■ WHAT THE TASK REQUIRES
Print, in exact form, the lines below from the one containing "an adlayer of" through the one containing "zinc at the", and omit all others.

■ SOURCE DATA
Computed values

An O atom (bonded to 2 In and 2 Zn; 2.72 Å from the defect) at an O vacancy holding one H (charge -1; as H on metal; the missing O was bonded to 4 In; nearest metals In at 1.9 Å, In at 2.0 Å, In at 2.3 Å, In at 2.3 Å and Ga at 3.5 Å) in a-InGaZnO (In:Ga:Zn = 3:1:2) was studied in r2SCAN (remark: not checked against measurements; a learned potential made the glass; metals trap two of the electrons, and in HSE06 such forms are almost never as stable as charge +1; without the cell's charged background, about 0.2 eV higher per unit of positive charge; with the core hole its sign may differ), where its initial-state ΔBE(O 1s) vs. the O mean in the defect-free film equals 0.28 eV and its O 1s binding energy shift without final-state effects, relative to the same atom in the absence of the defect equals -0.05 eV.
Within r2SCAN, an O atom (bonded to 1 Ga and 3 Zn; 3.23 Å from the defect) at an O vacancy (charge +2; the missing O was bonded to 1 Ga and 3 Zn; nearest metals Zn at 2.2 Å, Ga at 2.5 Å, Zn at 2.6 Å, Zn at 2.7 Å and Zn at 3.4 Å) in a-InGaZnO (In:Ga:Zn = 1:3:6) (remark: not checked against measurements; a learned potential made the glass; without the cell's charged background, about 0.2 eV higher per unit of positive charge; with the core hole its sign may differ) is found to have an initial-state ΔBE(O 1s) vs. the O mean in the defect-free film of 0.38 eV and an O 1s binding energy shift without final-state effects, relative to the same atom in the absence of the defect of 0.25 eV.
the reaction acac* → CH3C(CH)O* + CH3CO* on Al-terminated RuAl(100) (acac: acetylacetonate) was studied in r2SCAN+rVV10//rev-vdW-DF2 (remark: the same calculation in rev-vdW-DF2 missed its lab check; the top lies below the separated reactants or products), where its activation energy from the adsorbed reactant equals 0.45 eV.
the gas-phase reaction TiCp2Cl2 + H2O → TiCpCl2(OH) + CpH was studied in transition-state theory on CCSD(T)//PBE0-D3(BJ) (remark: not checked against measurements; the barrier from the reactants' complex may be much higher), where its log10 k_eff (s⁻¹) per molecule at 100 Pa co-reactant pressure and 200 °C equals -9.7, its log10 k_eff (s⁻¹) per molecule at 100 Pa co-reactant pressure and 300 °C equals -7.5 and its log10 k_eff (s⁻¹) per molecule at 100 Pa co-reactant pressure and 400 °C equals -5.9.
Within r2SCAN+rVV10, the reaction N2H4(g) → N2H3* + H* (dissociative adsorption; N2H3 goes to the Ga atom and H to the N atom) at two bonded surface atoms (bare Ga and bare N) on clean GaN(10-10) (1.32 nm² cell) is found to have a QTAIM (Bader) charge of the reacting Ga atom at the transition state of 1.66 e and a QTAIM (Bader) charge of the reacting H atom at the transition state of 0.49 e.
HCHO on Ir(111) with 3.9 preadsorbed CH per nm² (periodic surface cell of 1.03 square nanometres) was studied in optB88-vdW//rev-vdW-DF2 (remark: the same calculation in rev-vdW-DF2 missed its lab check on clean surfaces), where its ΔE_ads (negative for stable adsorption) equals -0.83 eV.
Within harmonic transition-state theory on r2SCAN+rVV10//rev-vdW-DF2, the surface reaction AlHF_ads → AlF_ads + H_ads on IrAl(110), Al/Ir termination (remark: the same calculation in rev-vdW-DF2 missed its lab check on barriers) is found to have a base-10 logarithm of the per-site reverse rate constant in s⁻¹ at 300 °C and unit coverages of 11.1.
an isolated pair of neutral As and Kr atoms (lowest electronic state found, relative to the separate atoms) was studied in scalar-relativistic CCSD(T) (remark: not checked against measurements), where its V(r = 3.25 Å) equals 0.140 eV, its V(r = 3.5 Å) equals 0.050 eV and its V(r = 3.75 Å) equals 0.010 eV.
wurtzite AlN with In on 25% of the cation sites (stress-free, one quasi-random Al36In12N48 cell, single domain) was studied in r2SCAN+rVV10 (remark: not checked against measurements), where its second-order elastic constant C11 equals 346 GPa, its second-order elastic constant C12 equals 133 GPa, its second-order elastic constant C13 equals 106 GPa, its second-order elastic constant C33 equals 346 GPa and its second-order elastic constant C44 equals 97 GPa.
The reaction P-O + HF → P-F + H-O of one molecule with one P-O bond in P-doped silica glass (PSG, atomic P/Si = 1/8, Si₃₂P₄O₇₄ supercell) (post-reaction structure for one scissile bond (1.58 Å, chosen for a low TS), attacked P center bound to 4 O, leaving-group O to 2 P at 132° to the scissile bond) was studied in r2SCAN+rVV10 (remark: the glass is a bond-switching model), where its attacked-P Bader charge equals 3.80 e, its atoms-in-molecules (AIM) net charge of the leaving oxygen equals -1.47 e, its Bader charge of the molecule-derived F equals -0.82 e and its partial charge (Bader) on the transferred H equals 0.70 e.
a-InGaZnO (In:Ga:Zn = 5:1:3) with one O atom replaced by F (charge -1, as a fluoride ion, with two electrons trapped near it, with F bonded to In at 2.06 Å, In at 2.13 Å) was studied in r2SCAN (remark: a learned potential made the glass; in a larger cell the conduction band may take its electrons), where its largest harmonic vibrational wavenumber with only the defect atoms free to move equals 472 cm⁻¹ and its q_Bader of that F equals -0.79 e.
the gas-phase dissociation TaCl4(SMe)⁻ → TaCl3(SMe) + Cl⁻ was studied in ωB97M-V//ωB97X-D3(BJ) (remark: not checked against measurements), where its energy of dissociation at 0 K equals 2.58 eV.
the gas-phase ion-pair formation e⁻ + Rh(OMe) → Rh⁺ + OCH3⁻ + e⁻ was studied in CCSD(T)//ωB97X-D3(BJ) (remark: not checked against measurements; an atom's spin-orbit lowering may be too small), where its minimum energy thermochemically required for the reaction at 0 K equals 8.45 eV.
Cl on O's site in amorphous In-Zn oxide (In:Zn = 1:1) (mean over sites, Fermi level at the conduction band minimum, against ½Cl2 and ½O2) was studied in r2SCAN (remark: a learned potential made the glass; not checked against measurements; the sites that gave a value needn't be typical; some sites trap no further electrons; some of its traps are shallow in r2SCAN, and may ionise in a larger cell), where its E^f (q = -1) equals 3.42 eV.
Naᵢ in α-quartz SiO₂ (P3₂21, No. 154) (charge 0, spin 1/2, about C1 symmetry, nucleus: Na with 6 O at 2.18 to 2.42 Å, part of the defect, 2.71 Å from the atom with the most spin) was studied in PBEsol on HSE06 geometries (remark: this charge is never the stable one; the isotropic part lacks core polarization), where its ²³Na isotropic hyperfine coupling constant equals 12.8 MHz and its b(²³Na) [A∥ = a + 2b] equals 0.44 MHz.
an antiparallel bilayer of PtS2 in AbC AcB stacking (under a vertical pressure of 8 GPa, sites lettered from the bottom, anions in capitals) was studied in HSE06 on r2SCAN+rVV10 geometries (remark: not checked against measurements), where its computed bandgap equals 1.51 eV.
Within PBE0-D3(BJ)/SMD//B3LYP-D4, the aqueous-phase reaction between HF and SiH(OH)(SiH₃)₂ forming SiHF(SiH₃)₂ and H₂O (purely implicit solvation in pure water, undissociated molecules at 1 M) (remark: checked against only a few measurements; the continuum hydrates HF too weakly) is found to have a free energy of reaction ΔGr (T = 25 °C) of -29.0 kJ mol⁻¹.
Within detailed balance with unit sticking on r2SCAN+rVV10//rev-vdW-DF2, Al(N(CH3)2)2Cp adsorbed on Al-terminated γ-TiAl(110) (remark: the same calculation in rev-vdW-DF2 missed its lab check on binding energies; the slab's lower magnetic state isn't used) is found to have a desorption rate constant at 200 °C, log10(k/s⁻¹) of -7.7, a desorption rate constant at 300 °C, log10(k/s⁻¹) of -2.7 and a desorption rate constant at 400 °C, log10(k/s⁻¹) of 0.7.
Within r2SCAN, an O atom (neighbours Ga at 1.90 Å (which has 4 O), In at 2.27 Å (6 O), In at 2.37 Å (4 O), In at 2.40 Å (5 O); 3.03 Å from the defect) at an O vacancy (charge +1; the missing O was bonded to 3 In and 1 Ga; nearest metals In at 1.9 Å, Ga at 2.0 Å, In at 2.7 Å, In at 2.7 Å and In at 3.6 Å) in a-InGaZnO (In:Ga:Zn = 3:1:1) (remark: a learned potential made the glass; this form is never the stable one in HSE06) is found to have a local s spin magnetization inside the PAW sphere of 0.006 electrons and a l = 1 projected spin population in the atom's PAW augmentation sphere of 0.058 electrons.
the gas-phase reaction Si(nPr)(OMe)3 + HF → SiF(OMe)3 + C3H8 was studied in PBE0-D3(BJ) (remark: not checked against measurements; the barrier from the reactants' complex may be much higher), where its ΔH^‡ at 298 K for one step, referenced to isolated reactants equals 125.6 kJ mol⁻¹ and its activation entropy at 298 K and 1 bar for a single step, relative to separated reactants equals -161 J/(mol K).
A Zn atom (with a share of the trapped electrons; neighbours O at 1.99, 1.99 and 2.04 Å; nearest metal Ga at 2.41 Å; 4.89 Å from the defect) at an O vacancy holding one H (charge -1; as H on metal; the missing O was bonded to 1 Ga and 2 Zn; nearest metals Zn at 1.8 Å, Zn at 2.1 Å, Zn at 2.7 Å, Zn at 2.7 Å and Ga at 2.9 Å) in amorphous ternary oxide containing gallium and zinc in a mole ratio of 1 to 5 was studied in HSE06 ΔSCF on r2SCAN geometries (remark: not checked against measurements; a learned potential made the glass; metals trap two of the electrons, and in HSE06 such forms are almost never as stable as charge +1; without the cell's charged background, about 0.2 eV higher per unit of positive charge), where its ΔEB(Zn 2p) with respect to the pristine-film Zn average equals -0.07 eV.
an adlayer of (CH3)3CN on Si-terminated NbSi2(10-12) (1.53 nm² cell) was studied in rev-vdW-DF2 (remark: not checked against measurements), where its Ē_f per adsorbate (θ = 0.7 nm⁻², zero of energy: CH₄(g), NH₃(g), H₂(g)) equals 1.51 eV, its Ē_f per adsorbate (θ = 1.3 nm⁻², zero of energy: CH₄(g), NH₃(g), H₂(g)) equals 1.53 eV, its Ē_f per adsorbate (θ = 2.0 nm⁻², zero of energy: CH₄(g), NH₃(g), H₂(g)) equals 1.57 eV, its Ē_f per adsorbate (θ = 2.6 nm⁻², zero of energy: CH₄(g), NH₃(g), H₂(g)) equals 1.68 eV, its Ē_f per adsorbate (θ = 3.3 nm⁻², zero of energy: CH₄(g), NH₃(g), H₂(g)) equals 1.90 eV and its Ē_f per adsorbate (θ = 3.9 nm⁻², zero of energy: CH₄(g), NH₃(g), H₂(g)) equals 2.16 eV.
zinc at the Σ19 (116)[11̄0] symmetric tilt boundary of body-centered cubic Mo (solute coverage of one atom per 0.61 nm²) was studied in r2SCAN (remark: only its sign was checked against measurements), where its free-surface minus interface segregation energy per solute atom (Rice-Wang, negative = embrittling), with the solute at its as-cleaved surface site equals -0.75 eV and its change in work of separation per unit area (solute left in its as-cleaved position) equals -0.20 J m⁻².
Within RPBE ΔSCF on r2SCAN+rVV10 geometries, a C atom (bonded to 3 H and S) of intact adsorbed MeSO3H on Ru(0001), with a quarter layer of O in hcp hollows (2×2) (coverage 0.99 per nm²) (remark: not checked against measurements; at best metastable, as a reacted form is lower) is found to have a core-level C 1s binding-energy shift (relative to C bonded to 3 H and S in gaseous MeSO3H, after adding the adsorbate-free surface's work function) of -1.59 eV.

■ RESPONSE AREA
an adlayer of (CH3)3CN on Si-terminated NbSi2(10-12) (1.53 nm² cell) was studied in rev-vdW-DF2 (remark: not checked against measurements), where its Ē_f per adsorbate (θ = 0.7 nm⁻², zero of energy: CH₄(g), NH₃(g), H₂(g)) equals 1.51 eV, its Ē_f per adsorbate (θ = 1.3 nm⁻², zero of energy: CH₄(g), NH₃(g), H₂(g)) equals 1.53 eV, its Ē_f per adsorbate (θ = 2.0 nm⁻², zero of energy: CH₄(g), NH₃(g), H₂(g)) equals 1.57 eV, its Ē_f per adsorbate (θ = 2.6 nm⁻², zero of energy: CH₄(g), NH₃(g), H₂(g)) equals 1.68 eV, its Ē_f per adsorbate (θ = 3.3 nm⁻², zero of energy: CH₄(g), NH₃(g), H₂(g)) equals 1.90 eV and its Ē_f per adsorbate (θ = 3.9 nm⁻², zero of energy: CH₄(g), NH₃(g), H₂(g)) equals 2.16 eV.
zinc at the Σ19 (116)[11̄0] symmetric tilt boundary of body-centered cubic Mo (solute coverage of one atom per 0.61 nm²) was studied in r2SCAN (remark: only its sign was checked against measurements), where its free-surface minus interface segregation energy per solute atom (Rice-Wang, negative = embrittling), with the solute at its as-cleaved surface site equals -0.75 eV and its change in work of separation per unit area (solute left in its as-cleaved position) equals -0.20 J m⁻².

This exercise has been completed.